Repeat the entries below in full, with every character unchanged.
[[ Data to use, beginning ]]
| Compound | Symmetry | Method | Result |
|---|---|---|---|
| CrB-type VB | Cmcm | DFT (r2SCAN) | aggregate shear-wave velocity VS 6.569 km s⁻¹; Debye temperature from elastic constants 1035 K |
| silver nitrate | R-3c | DFT (r2SCAN) | Γ-point frequency of the computational cell's topmost phonon branch 1344 cm^-1 |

First-principles data

Formula	System	Functional	Remark	Result
first transition state in the aqueous cleavage of the Si-O bond of Si(OH)3-OH by H2F3⁻	3 further explicit waters, etchant at 1 mol/L, associative path; at this point: Si-F forms and H transfer	ωB97M-V/SMD//B3LYP-D4	-	Si-O WBO (bond to leaving group) 0.60; IAO partial charge of the central Si 1.91 e; net atomic charge of the leaving O from IAO population analysis -0.85 e; Wiberg bond order of the Si–F bond being formed 0.22
second transition state in the aqueous cleavage of the Si-O bond of Si(CH3)(OH)2-OSi(OH)3 (a cluster model of a low-k organosilicate) by acid hydrolysis with H3O⁺	3 further explicit waters, etchant at 1 mol/L, associative path; at this point: Si-O breaks and H transfer	ωB97M-V/SMD//B3LYP-D4	-	Si-O WBO (bond to leaving group) 0.24; IAO partial charge of the central Si 1.80 e; net atomic charge of the leaving O from IAO population analysis -0.86 e
third transition state in the aqueous cleavage of the Si-O bond of Si(OH)2F-OSiH3 (a cluster model of SiO2) by water (helped by F⁻)	3 further explicit waters, etchant at 1 mol/L, associative path; at this point: Si-O breaks and H transfer	ωB97M-V/SMD//B3LYP-D4	-	Si-O WBO (bond to leaving group) 0.39; IAO partial charge of the central Si 1.91 e; net atomic charge of the leaving O from IAO population analysis -0.92 e
third transition state in the aqueous cleavage of the Si-O bond of Si(OSi(OH)3)(OH)2-OSi(OH)3 (a cluster model of SiO2) by water	3 further explicit waters, in pure water, associative path; at this point: Si-O breaks	ωB97M-V/SMD//B3LYP-D4	a structure keeps a stray imaginary mode	Si-O WBO (bond to leaving group) 0.23; IAO partial charge of the central Si 1.90 e; net atomic charge of the leaving O from IAO population analysis -0.86 e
[[ Data to use, end ]]
### Result of this task
| Compound | Symmetry | Method | Result |
|---|---|---|---|
| CrB-type VB | Cmcm | DFT (r2SCAN) | aggregate shear-wave velocity VS 6.569 km s⁻¹; Debye temperature from elastic constants 1035 K |
| silver nitrate | R-3c | DFT (r2SCAN) | Γ-point frequency of the computational cell's topmost phonon branch 1344 cm^-1 |

First-principles data

Formula	System	Functional	Remark	Result
first transition state in the aqueous cleavage of the Si-O bond of Si(OH)3-OH by H2F3⁻	3 further explicit waters, etchant at 1 mol/L, associative path; at this point: Si-F forms and H transfer	ωB97M-V/SMD//B3LYP-D4	-	Si-O WBO (bond to leaving group) 0.60; IAO partial charge of the central Si 1.91 e; net atomic charge of the leaving O from IAO population analysis -0.85 e; Wiberg bond order of the Si–F bond being formed 0.22
second transition state in the aqueous cleavage of the Si-O bond of Si(CH3)(OH)2-OSi(OH)3 (a cluster model of a low-k organosilicate) by acid hydrolysis with H3O⁺	3 further explicit waters, etchant at 1 mol/L, associative path; at this point: Si-O breaks and H transfer	ωB97M-V/SMD//B3LYP-D4	-	Si-O WBO (bond to leaving group) 0.24; IAO partial charge of the central Si 1.80 e; net atomic charge of the leaving O from IAO population analysis -0.86 e
third transition state in the aqueous cleavage of the Si-O bond of Si(OH)2F-OSiH3 (a cluster model of SiO2) by water (helped by F⁻)	3 further explicit waters, etchant at 1 mol/L, associative path; at this point: Si-O breaks and H transfer	ωB97M-V/SMD//B3LYP-D4	-	Si-O WBO (bond to leaving group) 0.39; IAO partial charge of the central Si 1.91 e; net atomic charge of the leaving O from IAO population analysis -0.92 e
third transition state in the aqueous cleavage of the Si-O bond of Si(OSi(OH)3)(OH)2-OSi(OH)3 (a cluster model of SiO2) by water	3 further explicit waters, in pure water, associative path; at this point: Si-O breaks	ωB97M-V/SMD//B3LYP-D4	a structure keeps a stray imaginary mode	Si-O WBO (bond to leaving group) 0.23; IAO partial charge of the central Si 1.90 e; net atomic charge of the leaving O from IAO population analysis -0.86 e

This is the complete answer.